PROBLEM DESCRIPTION: Output exactly the lines below, starting with the line that has "3. HfP2(210) (space" and going on through the line that has "TiTa on top", both included, and no other lines.

----------

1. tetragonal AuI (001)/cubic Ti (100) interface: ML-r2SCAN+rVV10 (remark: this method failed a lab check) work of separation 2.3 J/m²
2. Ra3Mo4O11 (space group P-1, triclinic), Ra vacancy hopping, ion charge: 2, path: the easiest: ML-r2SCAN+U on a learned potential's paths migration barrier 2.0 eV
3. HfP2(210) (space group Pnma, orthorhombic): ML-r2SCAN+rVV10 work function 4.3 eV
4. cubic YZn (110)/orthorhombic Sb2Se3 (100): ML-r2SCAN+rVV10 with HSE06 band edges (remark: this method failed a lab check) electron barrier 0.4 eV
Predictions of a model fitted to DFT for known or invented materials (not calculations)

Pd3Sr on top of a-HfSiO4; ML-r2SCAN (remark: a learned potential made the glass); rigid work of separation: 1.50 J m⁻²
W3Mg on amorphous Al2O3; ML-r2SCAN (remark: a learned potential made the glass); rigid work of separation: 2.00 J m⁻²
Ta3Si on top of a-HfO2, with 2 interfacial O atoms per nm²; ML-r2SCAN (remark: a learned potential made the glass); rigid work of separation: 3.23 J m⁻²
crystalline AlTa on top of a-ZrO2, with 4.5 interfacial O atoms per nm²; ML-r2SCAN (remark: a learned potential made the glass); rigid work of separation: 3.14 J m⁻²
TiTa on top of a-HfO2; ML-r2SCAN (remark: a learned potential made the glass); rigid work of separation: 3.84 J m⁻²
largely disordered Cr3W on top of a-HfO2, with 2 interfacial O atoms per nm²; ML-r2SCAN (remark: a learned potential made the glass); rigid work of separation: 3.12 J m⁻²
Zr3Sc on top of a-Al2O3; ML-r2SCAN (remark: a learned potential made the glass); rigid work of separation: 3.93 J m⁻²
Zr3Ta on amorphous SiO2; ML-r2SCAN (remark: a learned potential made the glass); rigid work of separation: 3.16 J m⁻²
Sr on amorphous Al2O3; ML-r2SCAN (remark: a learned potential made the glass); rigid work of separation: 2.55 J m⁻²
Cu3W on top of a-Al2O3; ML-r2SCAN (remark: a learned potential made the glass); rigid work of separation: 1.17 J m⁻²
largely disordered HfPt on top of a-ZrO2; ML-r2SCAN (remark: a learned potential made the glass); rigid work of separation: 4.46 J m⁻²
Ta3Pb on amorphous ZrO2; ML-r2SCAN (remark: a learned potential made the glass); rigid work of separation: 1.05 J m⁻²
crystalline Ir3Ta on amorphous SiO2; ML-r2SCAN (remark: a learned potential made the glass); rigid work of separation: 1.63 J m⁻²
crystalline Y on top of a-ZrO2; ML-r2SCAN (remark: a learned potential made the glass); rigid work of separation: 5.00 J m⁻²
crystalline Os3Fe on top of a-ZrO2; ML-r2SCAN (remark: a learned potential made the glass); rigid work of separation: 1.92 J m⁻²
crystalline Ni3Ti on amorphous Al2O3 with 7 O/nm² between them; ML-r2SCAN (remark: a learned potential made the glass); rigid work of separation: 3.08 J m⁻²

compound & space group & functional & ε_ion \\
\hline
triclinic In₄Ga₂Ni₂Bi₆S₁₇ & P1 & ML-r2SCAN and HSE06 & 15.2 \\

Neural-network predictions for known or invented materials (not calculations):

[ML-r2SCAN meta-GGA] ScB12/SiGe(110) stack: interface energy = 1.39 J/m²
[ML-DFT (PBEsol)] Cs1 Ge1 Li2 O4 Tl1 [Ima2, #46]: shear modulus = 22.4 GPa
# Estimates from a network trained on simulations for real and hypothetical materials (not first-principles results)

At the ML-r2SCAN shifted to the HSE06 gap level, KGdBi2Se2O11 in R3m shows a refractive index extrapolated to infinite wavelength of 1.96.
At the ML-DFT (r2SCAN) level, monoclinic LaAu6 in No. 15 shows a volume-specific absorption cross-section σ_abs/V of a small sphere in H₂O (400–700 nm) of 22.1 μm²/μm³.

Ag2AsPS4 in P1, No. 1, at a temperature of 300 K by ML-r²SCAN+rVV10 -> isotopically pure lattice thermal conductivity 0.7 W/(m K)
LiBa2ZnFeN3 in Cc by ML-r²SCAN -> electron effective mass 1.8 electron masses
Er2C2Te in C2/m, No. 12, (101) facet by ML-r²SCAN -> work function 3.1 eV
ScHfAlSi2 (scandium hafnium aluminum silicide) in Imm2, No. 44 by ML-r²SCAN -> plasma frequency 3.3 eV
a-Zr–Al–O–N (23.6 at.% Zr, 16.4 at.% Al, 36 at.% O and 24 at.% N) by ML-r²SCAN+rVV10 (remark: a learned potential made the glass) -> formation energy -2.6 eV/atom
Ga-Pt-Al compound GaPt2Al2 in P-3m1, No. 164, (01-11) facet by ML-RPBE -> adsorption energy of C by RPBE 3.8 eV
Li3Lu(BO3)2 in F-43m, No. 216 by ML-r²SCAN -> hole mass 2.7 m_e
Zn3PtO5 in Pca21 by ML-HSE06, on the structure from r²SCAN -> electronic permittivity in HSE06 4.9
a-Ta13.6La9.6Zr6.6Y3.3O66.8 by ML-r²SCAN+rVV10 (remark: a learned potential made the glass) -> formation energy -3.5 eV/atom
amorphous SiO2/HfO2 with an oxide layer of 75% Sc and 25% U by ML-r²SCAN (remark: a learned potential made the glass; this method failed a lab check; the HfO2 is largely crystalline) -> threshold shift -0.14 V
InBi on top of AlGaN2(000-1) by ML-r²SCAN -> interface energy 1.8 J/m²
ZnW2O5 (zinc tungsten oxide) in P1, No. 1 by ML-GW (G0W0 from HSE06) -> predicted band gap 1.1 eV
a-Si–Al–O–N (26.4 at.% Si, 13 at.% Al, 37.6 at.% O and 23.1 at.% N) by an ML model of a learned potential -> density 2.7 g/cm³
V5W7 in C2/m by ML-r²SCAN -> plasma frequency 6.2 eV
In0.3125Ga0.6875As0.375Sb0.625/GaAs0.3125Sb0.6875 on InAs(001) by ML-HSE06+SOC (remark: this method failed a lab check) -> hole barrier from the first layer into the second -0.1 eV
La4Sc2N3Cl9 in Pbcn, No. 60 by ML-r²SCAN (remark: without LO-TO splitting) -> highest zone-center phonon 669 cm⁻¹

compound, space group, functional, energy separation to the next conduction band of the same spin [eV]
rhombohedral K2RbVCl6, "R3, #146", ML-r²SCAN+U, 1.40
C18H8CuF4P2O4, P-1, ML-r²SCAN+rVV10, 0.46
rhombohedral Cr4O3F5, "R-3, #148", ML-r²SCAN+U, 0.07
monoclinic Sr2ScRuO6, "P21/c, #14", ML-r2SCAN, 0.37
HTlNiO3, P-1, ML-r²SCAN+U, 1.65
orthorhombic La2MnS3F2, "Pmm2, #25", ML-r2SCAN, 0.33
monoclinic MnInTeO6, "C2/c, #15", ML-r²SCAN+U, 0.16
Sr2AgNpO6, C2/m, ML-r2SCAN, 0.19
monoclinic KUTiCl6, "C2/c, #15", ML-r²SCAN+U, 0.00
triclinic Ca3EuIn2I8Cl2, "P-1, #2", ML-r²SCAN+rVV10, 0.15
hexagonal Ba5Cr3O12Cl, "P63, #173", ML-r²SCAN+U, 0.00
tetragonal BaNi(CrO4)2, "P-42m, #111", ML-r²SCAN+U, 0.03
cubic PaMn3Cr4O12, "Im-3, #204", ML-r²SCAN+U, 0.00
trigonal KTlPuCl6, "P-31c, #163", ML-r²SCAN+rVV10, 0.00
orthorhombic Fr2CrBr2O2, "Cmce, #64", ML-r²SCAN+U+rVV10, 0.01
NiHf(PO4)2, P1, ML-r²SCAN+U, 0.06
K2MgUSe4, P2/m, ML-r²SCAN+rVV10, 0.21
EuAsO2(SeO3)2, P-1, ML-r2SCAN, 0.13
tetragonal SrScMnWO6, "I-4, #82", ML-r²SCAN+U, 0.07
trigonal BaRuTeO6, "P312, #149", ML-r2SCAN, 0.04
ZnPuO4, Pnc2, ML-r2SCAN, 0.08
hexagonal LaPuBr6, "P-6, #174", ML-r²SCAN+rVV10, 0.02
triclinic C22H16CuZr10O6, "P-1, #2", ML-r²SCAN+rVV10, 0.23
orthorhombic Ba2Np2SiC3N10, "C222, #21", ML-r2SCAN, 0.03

----------

YOUR SOLUTION:
3. HfP2(210) (space group Pnma, orthorhombic): ML-r2SCAN+rVV10 work function 4.3 eV
4. cubic YZn (110)/orthorhombic Sb2Se3 (100): ML-r2SCAN+rVV10 with HSE06 band edges (remark: this method failed a lab check) electron barrier 0.4 eV
Predictions of a model fitted to DFT for known or invented materials (not calculations)

Pd3Sr on top of a-HfSiO4; ML-r2SCAN (remark: a learned potential made the glass); rigid work of separation: 1.50 J m⁻²
W3Mg on amorphous Al2O3; ML-r2SCAN (remark: a learned potential made the glass); rigid work of separation: 2.00 J m⁻²
Ta3Si on top of a-HfO2, with 2 interfacial O atoms per nm²; ML-r2SCAN (remark: a learned potential made the glass); rigid work of separation: 3.23 J m⁻²
crystalline AlTa on top of a-ZrO2, with 4.5 interfacial O atoms per nm²; ML-r2SCAN (remark: a learned potential made the glass); rigid work of separation: 3.14 J m⁻²
TiTa on top of a-HfO2; ML-r2SCAN (remark: a learned potential made the glass); rigid work of separation: 3.84 J m⁻²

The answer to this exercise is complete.